Copy out each record below, exactly as given.

++++ Data excerpts ++++

Relaxed structures: I4/mmm In(101) on Cmcm VB(001)

8 cells of In(101) on 6 of VB(001), with [12-1] along [1-10]; the film is strained by −1.7% and −3.0% in the plane and +3.9% along its normal. The learned potential PET-MAD placed the film on the substrate, for up to three pairs of terminations. DFT then relaxed up to 6 Å on each side of the interface, with the rest of the substrate held and the rest of the film rigid, and the same atoms of each slab alone.

The interface (B48In40V48), relaxed in r2SCAN+rVV10:
136
Lattice="-3.0308 7.9992 0 -7.577 -3.9996 0 0 0 38.4" pbc="T T F"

++++

Task response:
Relaxed structures: I4/mmm In(101) on Cmcm VB(001)

8 cells of In(101) on 6 of VB(001), with [12-1] along [1-10]; the film is strained by −1.7% and −3.0% in the plane and +3.9% along its normal. The learned potential PET-MAD placed the film on the substrate, for up to three pairs of terminations. DFT then relaxed up to 6 Å on each side of the interface, with the rest of the substrate held and the rest of the film rigid, and the same atoms of each slab alone.

The interface (B48In40V48), relaxed in r2SCAN+rVV10:
136
Lattice="-3.0308 7.9992 0 -7.577 -3.9996 0 0 0 38.4" pbc="T T F"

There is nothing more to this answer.